◆ **Exercise requirements**
An exact transcription is needed, starting with the line that contains "Answer: formation energy 0.0 eV per atom" and ending with the last line of the records.

+++++

Task: estimate the HSEsol result for RbLiAl2Se4 [Pma2].
Answer: formation energy -1.2 eV per atom

Q: What does r²SCAN give for EuNi12B6 [#166]?
A: The formation energy is -0.4 eV per atom.

Task: estimate the r2SCAN+D3 result for Nb2CS2 [R-3m].
Answer: formation energy -1.0 eV per atom

Q: What does r²SCAN give for Ba2ReTcO6 [#225]?
A: The formation energy is -2.4 eV per atom.

Task: estimate the GGA-PBE result for K2Mn(SeO3)2 [R-3m].
Answer: formation energy -1.3 eV per atom

Task: estimate the r²SCAN result for Ca5Sn3 [#140] (nonmagnetic calculation).
Answer: formation energy -0.7 eV per atom

Task: estimate the r2SCAN+U result for Mn9O10 [#3].
Answer: formation energy -1.9 eV per atom

Task: estimate the r²SCAN result for NaCl-type YS.
Answer: formation energy -2.3 eV per atom

Task: estimate the r2SCAN+rVV10 result for Na3TeO3F3 [#146].
Answer: formation energy -2.1 eV per atom

Q: What does r²SCAN give for Cs3NbIn2Sn3 [#63]?
A: The formation energy is -0.2 eV per atom.

Q: What does r2SCAN0 give for MgSiF6 [#87]?
A: The formation energy is -3.7 eV per atom.

Task: estimate the r²SCAN result for RbSr2Tl [#225].
Answer: formation energy -0.1 eV per atom

Q: What does GGA-PBE give for PbSeO3 [#14]?
A: The formation energy is -1.0 eV per atom.
In the lab, PbSeO3 (monoclinic, P21/m) shows a formation enthalpy of -537.6 kJ/mol (298 K).

Task: estimate the r²SCAN result for LiSbSi2O6 [#9].
Answer: formation energy -2.5 eV per atom

Task: estimate the r2SCAN+rVV10 result for Pt2SnS6 [P-31m].
Answer: formation energy -0.5 eV per atom

Task: estimate the HSE06+D3 result for RbNbSe2 [#194].
Answer: formation energy -1.2 eV per atom

Q: What does r²SCAN give for NaLuOsH6 [#216]?
A: The formation energy is -0.6 eV per atom.

Q: What does r2SCAN+rVV10 give for RbBeVS4 [#82]?
A: The formation energy is -1.2 eV per atom.

Q: What does r²SCAN give for EuTiNbO6 [P212121]?
A: The formation energy is -3.2 eV per atom.

Task: estimate the r²SCAN result for Sc2Pd3AgSi4 [#129].
Answer: formation energy -0.7 eV per atom

Task: estimate the r2SCAN+rVV10 result for KAg2PS4 [#121].
Answer: formation energy -0.6 eV per atom

Q: What does GGA-PBE give for LaHf3TaO10 [#8]?
A: The formation energy is -3.3 eV per atom.

Task: estimate the r2SCAN+rVV10 result for KRh2Te2 [#139].
Answer: formation energy -0.5 eV per atom

Task: estimate the r²SCAN result for SrHfAs2 [#166].
Answer: formation energy -1.3 eV per atom

Task: estimate the GGA-PBE result for LiCdBO3 [P-6].
Answer: formation energy -2.0 eV per atom

Task: estimate the r2SCAN+rVV10 result for Li2MgC [#225].
Answer: formation energy 0.5 eV per atom

Task: estimate the rev-vdW-DF2 result for Ti2SI2 [#164] (nonmagnetic calculation).
Answer: formation energy -1.0 eV per atom

Q: What does GGA-PBEsol give for Pb6Te5I2 [#1]?
A: The formation energy is -0.4 eV per atom.

Task: estimate the r²SCAN result for VPdGa [#216].
Answer: formation energy -0.2 eV per atom

Q: What does r2SCAN+rVV10 give for Fe(OH)3 [#6]?
A: The formation energy is -1.2 eV per atom.
Measurements on Fe(OH)3 (amorphous) find a formation enthalpy of -196.7 kcal/mol (298 K).

Task: estimate the r²SCAN result for LiCo4Be2B [#139].
Answer: formation energy 0.0 eV per atom

Q: What does GGA-PBE give for Li2(N3)Cl [#21]?
A: The formation energy is -0.7 eV per atom.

+++++

◆ **Finished task**
Answer: formation energy 0.0 eV per atom

Q: What does GGA-PBE give for Li2(N3)Cl [#21]?
A: The formation energy is -0.7 eV per atom.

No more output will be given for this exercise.